▶ How to complete this task: Give back an exact copy of the lines in the records below, from the line that has "calculated density: 4.19 g cm⁻³" through the line that has "ML-r²SCAN run on largely", and nothing besides.
----------
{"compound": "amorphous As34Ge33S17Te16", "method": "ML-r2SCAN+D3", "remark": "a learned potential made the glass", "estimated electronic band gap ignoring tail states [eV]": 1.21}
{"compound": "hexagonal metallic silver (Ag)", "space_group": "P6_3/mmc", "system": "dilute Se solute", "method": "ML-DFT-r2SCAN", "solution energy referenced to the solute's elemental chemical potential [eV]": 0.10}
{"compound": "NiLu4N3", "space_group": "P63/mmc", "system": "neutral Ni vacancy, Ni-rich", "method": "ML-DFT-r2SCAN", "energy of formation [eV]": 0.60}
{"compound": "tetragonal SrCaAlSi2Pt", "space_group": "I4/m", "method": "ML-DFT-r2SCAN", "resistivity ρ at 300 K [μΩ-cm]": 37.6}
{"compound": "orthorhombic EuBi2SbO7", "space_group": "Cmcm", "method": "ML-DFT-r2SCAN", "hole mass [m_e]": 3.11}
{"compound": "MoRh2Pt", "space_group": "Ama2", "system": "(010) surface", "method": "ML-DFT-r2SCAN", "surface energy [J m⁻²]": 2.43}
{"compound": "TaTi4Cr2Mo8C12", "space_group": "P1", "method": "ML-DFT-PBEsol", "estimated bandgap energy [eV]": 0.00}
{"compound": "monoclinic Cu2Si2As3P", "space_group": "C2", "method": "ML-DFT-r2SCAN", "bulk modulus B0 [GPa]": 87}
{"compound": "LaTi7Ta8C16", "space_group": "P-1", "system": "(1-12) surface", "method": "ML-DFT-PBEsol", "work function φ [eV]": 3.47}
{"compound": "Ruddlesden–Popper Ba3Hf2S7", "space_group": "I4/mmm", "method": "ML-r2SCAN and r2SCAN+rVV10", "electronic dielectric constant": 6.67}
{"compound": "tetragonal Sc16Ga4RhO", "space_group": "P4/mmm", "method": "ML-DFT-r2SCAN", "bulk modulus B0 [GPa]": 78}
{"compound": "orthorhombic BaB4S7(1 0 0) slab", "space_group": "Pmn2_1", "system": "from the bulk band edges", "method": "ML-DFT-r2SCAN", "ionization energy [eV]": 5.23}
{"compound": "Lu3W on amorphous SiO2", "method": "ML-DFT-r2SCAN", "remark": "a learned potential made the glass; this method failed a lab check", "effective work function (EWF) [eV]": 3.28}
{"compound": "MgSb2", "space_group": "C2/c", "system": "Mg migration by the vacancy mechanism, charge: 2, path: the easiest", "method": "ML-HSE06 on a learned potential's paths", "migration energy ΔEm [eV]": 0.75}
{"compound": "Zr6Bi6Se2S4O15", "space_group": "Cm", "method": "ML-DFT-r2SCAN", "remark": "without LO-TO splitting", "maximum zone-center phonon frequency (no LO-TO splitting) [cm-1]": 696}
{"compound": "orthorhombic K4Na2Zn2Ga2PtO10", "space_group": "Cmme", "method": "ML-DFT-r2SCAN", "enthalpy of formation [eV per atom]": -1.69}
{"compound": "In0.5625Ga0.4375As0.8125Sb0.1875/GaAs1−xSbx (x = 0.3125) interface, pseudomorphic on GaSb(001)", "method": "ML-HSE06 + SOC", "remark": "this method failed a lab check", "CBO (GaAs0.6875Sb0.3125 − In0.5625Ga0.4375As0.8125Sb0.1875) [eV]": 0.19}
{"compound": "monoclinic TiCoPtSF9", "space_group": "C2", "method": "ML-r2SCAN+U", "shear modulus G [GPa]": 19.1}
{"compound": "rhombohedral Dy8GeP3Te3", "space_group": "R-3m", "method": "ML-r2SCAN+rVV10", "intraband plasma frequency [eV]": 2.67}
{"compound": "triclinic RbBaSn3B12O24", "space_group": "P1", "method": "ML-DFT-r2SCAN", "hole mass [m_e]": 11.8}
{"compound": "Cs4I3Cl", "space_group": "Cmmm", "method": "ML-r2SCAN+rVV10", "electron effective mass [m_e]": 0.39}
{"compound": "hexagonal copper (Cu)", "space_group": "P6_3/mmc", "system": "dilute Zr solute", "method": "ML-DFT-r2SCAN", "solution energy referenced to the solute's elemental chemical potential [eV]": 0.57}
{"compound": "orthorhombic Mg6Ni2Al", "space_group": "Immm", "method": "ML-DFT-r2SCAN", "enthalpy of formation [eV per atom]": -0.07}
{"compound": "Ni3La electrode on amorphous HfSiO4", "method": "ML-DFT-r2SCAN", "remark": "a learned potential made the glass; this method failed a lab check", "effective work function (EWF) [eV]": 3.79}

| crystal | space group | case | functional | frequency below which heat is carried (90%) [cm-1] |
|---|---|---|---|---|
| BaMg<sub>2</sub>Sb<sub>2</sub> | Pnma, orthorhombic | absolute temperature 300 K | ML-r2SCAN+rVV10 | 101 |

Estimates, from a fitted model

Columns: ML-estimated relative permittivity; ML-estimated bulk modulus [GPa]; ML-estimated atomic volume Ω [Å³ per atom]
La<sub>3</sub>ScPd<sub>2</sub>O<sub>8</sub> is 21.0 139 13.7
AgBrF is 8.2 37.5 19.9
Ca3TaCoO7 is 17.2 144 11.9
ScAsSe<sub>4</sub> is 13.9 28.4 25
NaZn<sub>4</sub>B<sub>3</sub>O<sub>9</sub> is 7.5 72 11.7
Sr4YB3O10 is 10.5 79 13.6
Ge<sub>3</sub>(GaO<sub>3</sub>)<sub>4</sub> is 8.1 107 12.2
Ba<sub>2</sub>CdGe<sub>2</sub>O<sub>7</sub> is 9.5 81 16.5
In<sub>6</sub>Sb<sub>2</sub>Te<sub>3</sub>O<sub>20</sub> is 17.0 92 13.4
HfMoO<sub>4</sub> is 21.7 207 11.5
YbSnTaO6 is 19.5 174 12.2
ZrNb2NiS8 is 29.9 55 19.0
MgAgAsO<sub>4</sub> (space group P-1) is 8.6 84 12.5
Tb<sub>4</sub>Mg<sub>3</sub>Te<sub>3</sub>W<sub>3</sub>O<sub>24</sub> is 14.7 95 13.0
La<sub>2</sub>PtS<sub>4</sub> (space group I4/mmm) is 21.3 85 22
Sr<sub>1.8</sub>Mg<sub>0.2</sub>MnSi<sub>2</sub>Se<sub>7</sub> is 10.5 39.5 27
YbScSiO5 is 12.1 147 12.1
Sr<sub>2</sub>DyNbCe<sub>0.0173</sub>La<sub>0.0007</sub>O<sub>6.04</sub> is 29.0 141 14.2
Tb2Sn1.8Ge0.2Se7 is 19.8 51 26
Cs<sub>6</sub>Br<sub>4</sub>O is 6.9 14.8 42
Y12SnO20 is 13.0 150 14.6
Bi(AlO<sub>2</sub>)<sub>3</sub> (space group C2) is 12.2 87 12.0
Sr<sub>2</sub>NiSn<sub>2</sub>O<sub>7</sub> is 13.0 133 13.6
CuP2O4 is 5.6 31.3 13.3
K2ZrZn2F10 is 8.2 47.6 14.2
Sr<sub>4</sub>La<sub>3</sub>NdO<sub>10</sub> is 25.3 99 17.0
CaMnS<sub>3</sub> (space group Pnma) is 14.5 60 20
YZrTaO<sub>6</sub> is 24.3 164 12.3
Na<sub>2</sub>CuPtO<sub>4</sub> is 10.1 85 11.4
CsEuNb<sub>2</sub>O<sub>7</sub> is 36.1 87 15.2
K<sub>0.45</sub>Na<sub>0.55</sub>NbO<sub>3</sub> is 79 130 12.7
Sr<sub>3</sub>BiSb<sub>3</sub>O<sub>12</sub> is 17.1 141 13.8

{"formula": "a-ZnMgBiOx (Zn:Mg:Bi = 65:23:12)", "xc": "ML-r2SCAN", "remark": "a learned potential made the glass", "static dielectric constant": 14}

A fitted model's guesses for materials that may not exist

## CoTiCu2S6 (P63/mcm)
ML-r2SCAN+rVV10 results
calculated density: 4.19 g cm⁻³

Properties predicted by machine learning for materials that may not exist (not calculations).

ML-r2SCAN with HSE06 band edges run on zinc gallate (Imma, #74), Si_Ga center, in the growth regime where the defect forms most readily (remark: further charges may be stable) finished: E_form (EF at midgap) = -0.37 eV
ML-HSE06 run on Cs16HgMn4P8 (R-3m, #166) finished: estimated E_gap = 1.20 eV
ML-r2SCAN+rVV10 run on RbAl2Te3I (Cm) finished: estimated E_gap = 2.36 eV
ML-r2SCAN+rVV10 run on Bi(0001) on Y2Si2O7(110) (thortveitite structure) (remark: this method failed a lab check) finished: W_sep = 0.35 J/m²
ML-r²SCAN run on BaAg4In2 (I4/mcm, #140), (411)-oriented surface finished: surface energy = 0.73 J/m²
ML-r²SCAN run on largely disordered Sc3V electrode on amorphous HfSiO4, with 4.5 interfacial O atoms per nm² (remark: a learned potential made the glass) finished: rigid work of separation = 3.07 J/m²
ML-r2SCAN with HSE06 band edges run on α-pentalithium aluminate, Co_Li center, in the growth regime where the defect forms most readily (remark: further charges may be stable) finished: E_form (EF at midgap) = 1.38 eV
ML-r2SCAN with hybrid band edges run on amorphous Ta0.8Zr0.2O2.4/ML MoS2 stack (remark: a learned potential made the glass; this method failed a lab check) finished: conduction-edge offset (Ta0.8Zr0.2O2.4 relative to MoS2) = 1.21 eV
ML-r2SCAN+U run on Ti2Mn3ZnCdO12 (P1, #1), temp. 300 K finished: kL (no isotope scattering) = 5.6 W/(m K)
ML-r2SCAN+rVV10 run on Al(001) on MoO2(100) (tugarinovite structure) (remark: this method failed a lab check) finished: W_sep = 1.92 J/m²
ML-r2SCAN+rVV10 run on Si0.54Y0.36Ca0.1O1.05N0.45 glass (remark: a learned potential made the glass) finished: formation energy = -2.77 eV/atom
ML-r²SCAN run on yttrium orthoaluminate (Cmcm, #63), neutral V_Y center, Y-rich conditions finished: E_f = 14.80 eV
----------
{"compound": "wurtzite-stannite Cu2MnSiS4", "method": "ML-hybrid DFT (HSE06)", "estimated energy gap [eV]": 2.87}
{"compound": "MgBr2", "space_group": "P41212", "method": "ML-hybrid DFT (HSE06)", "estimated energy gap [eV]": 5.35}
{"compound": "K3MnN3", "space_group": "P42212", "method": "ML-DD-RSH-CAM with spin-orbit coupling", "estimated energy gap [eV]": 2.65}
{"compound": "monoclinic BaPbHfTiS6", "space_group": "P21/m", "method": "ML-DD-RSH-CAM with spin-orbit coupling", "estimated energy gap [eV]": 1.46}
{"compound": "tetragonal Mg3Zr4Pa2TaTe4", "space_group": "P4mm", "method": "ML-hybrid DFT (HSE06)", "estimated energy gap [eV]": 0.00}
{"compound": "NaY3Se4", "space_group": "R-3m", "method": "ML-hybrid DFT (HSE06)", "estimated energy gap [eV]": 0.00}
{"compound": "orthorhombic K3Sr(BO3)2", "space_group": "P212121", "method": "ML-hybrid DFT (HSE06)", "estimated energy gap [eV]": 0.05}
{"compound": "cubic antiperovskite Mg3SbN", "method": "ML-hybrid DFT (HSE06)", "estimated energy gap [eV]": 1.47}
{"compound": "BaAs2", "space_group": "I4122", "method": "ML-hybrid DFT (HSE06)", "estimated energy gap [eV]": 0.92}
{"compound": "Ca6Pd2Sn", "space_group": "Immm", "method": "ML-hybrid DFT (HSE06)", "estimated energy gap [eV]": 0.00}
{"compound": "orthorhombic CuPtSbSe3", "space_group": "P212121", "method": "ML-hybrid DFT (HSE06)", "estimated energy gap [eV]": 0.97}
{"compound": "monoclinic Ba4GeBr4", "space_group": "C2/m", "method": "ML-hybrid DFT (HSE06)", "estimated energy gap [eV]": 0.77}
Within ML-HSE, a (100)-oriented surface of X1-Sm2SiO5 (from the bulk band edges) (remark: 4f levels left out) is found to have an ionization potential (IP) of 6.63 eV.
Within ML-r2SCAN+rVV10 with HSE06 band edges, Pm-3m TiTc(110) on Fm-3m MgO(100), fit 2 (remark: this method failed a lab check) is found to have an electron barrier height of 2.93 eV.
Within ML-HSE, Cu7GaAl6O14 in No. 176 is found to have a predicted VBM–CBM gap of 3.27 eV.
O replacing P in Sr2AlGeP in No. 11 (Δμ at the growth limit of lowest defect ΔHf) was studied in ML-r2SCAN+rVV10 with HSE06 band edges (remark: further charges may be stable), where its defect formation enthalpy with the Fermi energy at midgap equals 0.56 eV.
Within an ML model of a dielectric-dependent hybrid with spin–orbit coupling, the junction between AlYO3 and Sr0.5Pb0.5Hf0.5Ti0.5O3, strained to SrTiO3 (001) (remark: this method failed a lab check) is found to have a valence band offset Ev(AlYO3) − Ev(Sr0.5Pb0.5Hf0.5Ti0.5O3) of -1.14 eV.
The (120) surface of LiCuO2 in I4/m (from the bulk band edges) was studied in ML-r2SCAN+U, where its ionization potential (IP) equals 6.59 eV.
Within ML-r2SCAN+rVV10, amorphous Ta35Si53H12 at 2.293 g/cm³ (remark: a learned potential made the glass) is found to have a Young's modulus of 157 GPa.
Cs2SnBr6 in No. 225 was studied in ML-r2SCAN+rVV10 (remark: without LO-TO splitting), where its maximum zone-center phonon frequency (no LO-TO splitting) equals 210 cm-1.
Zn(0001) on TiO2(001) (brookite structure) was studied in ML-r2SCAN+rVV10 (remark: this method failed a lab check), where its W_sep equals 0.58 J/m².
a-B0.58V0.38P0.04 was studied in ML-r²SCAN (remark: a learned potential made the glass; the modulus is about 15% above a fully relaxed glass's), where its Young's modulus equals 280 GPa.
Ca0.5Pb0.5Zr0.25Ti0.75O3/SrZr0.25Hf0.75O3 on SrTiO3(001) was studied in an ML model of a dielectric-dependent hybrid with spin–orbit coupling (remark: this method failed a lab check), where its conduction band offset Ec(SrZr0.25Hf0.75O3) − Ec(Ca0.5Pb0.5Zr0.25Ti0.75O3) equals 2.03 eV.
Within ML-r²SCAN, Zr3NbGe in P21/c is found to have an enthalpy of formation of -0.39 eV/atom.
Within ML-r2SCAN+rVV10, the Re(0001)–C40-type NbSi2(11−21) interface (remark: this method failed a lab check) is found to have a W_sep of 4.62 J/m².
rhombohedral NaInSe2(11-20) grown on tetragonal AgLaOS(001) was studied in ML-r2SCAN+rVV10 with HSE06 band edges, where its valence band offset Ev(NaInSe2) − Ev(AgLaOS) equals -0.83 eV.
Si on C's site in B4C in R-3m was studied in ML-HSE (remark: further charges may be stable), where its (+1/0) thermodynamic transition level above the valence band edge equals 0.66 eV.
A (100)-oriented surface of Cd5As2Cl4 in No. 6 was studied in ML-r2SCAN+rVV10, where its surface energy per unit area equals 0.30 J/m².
----------
▶ Task response:
calculated density: 4.19 g cm⁻³

Properties predicted by machine learning for materials that may not exist (not calculations).

ML-r2SCAN with HSE06 band edges run on zinc gallate (Imma, #74), Si_Ga center, in the growth regime where the defect forms most readily (remark: further charges may be stable) finished: E_form (EF at midgap) = -0.37 eV
ML-HSE06 run on Cs16HgMn4P8 (R-3m, #166) finished: estimated E_gap = 1.20 eV
ML-r2SCAN+rVV10 run on RbAl2Te3I (Cm) finished: estimated E_gap = 2.36 eV
ML-r2SCAN+rVV10 run on Bi(0001) on Y2Si2O7(110) (thortveitite structure) (remark: this method failed a lab check) finished: W_sep = 0.35 J/m²
ML-r²SCAN run on BaAg4In2 (I4/mcm, #140), (411)-oriented surface finished: surface energy = 0.73 J/m²
ML-r²SCAN run on largely disordered Sc3V electrode on amorphous HfSiO4, with 4.5 interfacial O atoms per nm² (remark: a learned potential made the glass) finished: rigid work of separation = 3.07 J/m²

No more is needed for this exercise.